§ **Instructions for the task**: In the records below, count every line that contains the word "explicit" and report only the total.

== Supplied entries ==

ωB97X-D3(BJ) predicts that gaseous MoCl3(NEt2)⁺ (doublet, cation of: trichloro(diethylamido)molybdenum) has a zero-point energy of 3.940 eV.

LAK with a full core hole on r2SCAN geometries gives an O atom (of a hydroxyl; neighbours In at 2.13 Å (which has 6 O), In at 2.27 Å (6 O), In at 2.30 Å (6 O); H at 1.003 Å; 1.0 Å from the defect) at interstitial H (charge +1; as a hydroxyl; nearest metals In at 2.5 Å, In at 2.7 Å, In at 2.7 Å, In at 2.9 Å and In at 3.0 Å) in amorphous In-Ga oxide (In:Ga = 3:1) (remark: such values missed their lab check; a learned potential made the glass; includes a lasting rearrangement of the glass) an O K-edge XAS onset shift vs. the same atom in the defect-free structure of 2.25 eV and an O K-edge XAS spectral centroid relative to that of the same atom in the absence of the defect of 1.22 eV.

Simulation summary

Calculations on a free-standing 0.83 nm diameter [100] nanowire of IrAl [Pm-3m] (12 atoms per repeat, as Al6Ir6) with r²SCAN yield an average relaxation-induced bond strain with respect to the ideal as-cut geometry of -1.6 % and a maximum transverse internuclear separation d_max in the wire of 7.2 angstrom.
With r²SCAN, we obtain for a free-standing 1.06 nm diameter [100] nanowire of WSi2 [I4/mmm] (21 atoms per repeat, as W7Si14) (remark: magnetic here, unlike the bulk, perhaps spuriously) an average relaxation-induced bond strain with respect to the ideal as-cut geometry of -1.3 % and a maximum transverse internuclear separation d_max in the wire of 10.1 angstrom.
With r²SCAN, we obtain for a free-standing 1.21 nm diameter [2-1-10] nanowire of MoP [P-6m2] (26 atoms per repeat, as Mo13P13) (remark: magnetic here, unlike the bulk, perhaps spuriously) an average relaxation-induced bond strain with respect to the ideal as-cut geometry of -0.8 % and a maximum transverse internuclear separation d_max in the wire of 11.5 angstrom.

We ran rev-vdW-DF2 on surface-bound Ir(C<sub>2</sub>H<sub>4</sub>)(acac) on Ir(111) (acac: acetylacetonate) and found that its shortest Ir(adsorbate)–Ir(surface) bond length is 2.44 Å, its shortest C-Ir distance (adsorbate C, surface Ir) is 2.15 Å, its shortest O-Ir distance (adsorbate O, surface Ir) is 2.11 Å, its Ir-C bond length of the adsorbed species is 2.16 Å, its r<sub>max</sub>(C–C), adsorbate-internal bonds is 1.55 Å and its Ir-O bond length of the adsorbed species is 1.94 Å.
## MnPt4 (C2/m)
r2SCAN results
V/N: 15.1 A^3/atom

First-principles data

When Pb<sub>2</sub>TiLiO<sub>6</sub> (space group No. 146) is calculated with BLYP (remark: doubtful: it includes the strain energy of another functional's geometry), the formation energy from the elements is -1.73 eV/atom. When AgSeO3 (space group P21/m) is calculated with r2SCAN (remark: doubtful: it includes the strain energy of another functional's geometry), the formation energy from the elements is -0.42 eV/atom. We ran LDA on CuAuBiSn2 (space group P3m1) and found that its formation energy from the elements is 0.00 eV/atom. When Al<sub>3</sub>P<sub>2</sub>As (space group No. 15) is calculated with PET-MAD-S 1.6 (machine-learned potential), the formation energy from the elements is -0.35 eV/atom. We ran r2SCAN on PdZrGe<sub>2</sub> (space group No. 129) and found that its formation energy from the elements is -0.62 eV/atom. When Pt<sub>2</sub>TiS<sub>2</sub>Se<sub>4</sub> (space group No. 156) is calculated with r2SCAN+D3(BJ), the formation energy from the elements is -0.77 eV/atom. We ran PET-OMat-S (machine-learned potential) on Ni<sub>3</sub>Co<sub>3</sub>Fe (space group No. 107) and found that its formation energy from the elements is -0.01 eV/atom. We ran WC on RuV<sub>5</sub>Ge<sub>2</sub> (space group No. 115) (remark: doubtful: it includes the strain energy of another functional's geometry) and found that its formation energy from the elements is -0.45 eV/atom. We ran HSE06+D3(BJ) on TeO<sub>2</sub> (space group No. 113) (remark: doubtful: it includes the strain energy of another functional's geometry) and found that its formation energy from the elements is -1.04 eV/atom. In experiments on TeO2 (P41212), the formation enthalpy is -78 kcal/mol, or -1.13 eV/atom (298 K). We ran PET-MAD-S 1.6 (machine-learned potential) on Cd6Zn2Se5Te3 (space group P3m1) and found that its formation energy from the elements is -0.68 eV/atom. We ran SevenNet-0 (machine-learned potential) on NbSe (space group No. 129) (remark: doubtful: it relaxed to a cell whose proportions differ from the given one's by over 8%) and found that its formation energy from the elements is -0.77 eV/atom. We ran PBEsol on PdSeBr (space group No. 12) (remark: doubtful: it includes the strain energy of another functional's geometry) and found that its formation energy from the elements is -0.37 eV/atom.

Simulation summary

Calculations on the (10-10) facet of YScAg₂Sn₂ in P3m1 (AgSn-terminated, with YSc beneath) with r²SCAN yield a mean surface energy of 1.36 J/m² and a mean tensile surface stress averaged over directions of 1.7 N/m.
With r²SCAN, we obtain for the (100) surface of half-Heusler ScPdSb in F-43m (ending in Pd over ScSb and, on the other side, ending in ScSb over Pd) a mean surface energy of 1.32 J/m² and a mean tensile surface stress averaged over directions of 1.1 N/m.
Computed values

Formula; Case; Method; Result
[Co(C3H3O4)(H2O)5]+ in aqueous media; "octahedral, quartet, ligand bound by 1 carboxyl O, protonated at carboxyl O; ligand, in any protonation state: malonate"; B3LYP-D4/C-PCM with 12 explicit outer waters; "average Co–O(carboxyl) bond length 2.111 Å; average Co–O distance to the coordinated water molecules 2.142 Å; n_HB donated to outer-shell waters 9; number of hydrogen bonds accepted from outer-sphere water molecules 4"
aqueous-phase [Co(C6H5O7)(H2O)3]−; "octahedral, quartet, ligand bound by 1 alcohol OH and 2 carboxyl O, protonated at coordinated alcohol O; ligand, in any protonation state: citrate"; B3LYP-D4/C-PCM with 12 explicit outer waters; "average Co–O(carboxyl) bond length 2.101 Å; mean bond length from Co to the ligand's alcohol OH 2.127 Å; average Co–O distance to the coordinated water molecules 2.139 Å; n_HB donated to outer-shell waters 6; number of hydrogen bonds accepted from outer-sphere water molecules 9"
[Co(C3H5O3)(H2O)5]+ in aqueous media; "octahedral, quartet, ligand bound by 1 carboxyl O, protonated at alcohol O; ligand, in any protonation state: L-lactate"; B3LYP-D4/C-PCM with 12 explicit outer waters; "average Co–O(carboxyl) bond length 2.027 Å; average Co–O distance to the coordinated water molecules 2.149 Å; n_HB donated to outer-shell waters 10; number of hydrogen bonds accepted from outer-sphere water molecules 7"
neutral complex [Co(C4H4O4)(H2O)5] in water; "octahedral, quartet, ligand bound by 1 carboxyl O; ligand, in any protonation state: succinate"; B3LYP-D4/C-PCM with 12 explicit outer waters; "average Co–O(carboxyl) bond length 2.079 Å; average Co–O distance to the coordinated water molecules 2.145 Å; n_HB donated to outer-shell waters 7; number of hydrogen bonds accepted from outer-sphere water molecules 8"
Calculated properties

pristine Mo(110) surface, reaction NH3 → NH2* + H* (dissociative adsorption), lateral cell area of 1.12 nm² by r2SCAN+rVV10 => Bader atomic charge Q(Mo) of the reacting atom in the transition-state structure 0.21 e, Bader atomic charge Q(N) of the reacting atom in the transition-state structure -1.20 e, Bader atomic charge Q(H) of the reacting atom in the transition-state structure 0.05 e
InGaZnO$_4$ in a low-density amorphous state at 5.24 g/cm³, In atom (bonded to 5 O; 2.60 Å from the defect) at interstitial H (charge -1; as a hydroxyl; nearest metals Ga at 2.5 Å, In at 2.6 Å, In at 2.9 Å, Ga at 2.9 Å and In at 3.0 Å) / r2SCAN (remark: such values missed their lab check, which had only other elements; a learned potential made the glass; metals trap two of the electrons, and in HSE06 such forms are almost never as stable as charge +1; includes a lasting rearrangement of the glass) / ¹¹⁵In NMR quadrupolar coupling parameter C_Q: -202 MHz / quadrupolar asymmetry parameter η$_Q$: 0.87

With r2SCAN+D4, we obtain for Ga2SbP [P-4m2] an energy of mixing from GaSb and GaP in the F-43m structure of 79.44 meV/atom.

Calculated properties

[HSEsol] Ga3AlP4 [Pmn21]: ΔHf = -0.5 eV atom⁻¹
[HSE06+D3] Bi2 K1 Li4 Mg2 Sb1 [#160]: ΔHf = -0.6 eV atom⁻¹
[r2SCAN+rVV10] Y5C18P4 [P-3m1]: ΔHf = -0.6 eV atom⁻¹
[r2SCAN+rVV10] Cu2BeSnTe4 [I-4]: ΔHf = -0.2 eV atom⁻¹
[r2SCAN+U] Ca1 Cr1 O7 P2 [#2]: ΔHf = -2.7 eV atom⁻¹
[r²SCAN] Ca2 N1 Na2 [#166]: ΔHf = -0.5 eV atom⁻¹
[PBE0] CaB2O4 [Pbcn]: ΔHf = -2.8 eV atom⁻¹ [measured: formation enthalpy = -2031 kJ/mol, or -3.0071 eV/atom (298 K)]
[r²SCAN] Au1 Sb2 [#205]: ΔHf = -0.1 eV atom⁻¹ [measured: formation enthalpy = -19.46 kJ/mol (298 K)]
[optB86b-vdW] C2 F2 O2 Ru1 [#64]: ΔHf = -1.0 eV atom⁻¹
[r2SCAN+rVV10] LiGe3N4 [Pca21]: ΔHf = -0.4 eV atom⁻¹
[r2SCAN+rVV10] Ag1 Bi1 O1 S1 [#129]: ΔHf = -0.8 eV atom⁻¹
[r2SCAN+rVV10] Au6 Pd4 Po4 Te7 [#12]: ΔHf = -0.1 eV atom⁻¹
[r2SCAN+rVV10] Al2 O12 Si4 [#2]: ΔHf = -2.9 eV atom⁻¹
[r2SCAN+rVV10] Co5 Ge5 Li3 Sc1 Ti1 V3 [#44]: ΔHf = -0.4 eV atom⁻¹
[r2SCAN+rVV10] NaGaAs4 [Pnma]: ΔHf = -0.3 eV atom⁻¹
[PBEsol] Al1 Si1 Y2 [#38]: ΔHf = -0.7 eV atom⁻¹
[r2SCANh] Sc7Sb9S24 [P1]: ΔHf = -1.1 eV atom⁻¹
[r²SCAN] As4 Sc5 Te1 [#71]: ΔHf = -1.6 eV atom⁻¹
[HSE06] B4 Bi2 Mg1 O10 [#14]: ΔHf = -2.2 eV atom⁻¹
[r²SCAN] cotunnite-type CaF2: ΔHf = -4.2 eV atom⁻¹ [measured: CaF2 (Fm-3m): formation enthalpy = -1228 kJ/mol (298 K)]
[r2SCAN+U] NbV3O4(PO4)4 [P4]: ΔHf = -2.5 eV atom⁻¹
[r2SCAN+U] Mn2VO6 [P42/mnm]: ΔHf = -2.1 eV atom⁻¹
[r²SCAN] B2 Ba1 C16 [#65]: ΔHf = -0.1 eV atom⁻¹
[rev-vdW-DF2] Nb2 S1 [#129]: ΔHf = -0.7 eV atom⁻¹
[r²SCAN] Al6 Ge5 [#167]: ΔHf = 0.0 eV atom⁻¹
[r2SCAN+U] Hf1 Na2 Ni1 O4 [#13]: ΔHf = -2.5 eV atom⁻¹
[HSE06] AgCuTh2N2S2 [P-4m2]: ΔHf = -1.4 eV atom⁻¹
[r2SCANh] pre-perovskite PbTiO3 [I4/m]: ΔHf = -2.6 eV atom⁻¹ [measured: PbTiO3 (tetragonal, P4mm): formation enthalpy = -1145.2 kJ/mol (298 K)]
[r2SCAN+rVV10] Al11 Cu4 Mn13 Te32 [#156]: ΔHf = -0.5 eV atom⁻¹
[r²SCAN] LaAlWO6 [P312]: ΔHf = -3.1 eV atom⁻¹
[r2SCAN+rVV10] Nb1 S2 [#12]: ΔHf = -1.2 eV atom⁻¹ [measured: Nb1 S2 (phase not stated): formation enthalpy = -356 kJ/mol (298.15 K)]
[r2SCAN+rVV10] AlGe2S4 [Fd-3m]: ΔHf = -0.5 eV atom⁻¹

===

§ **Result**: 4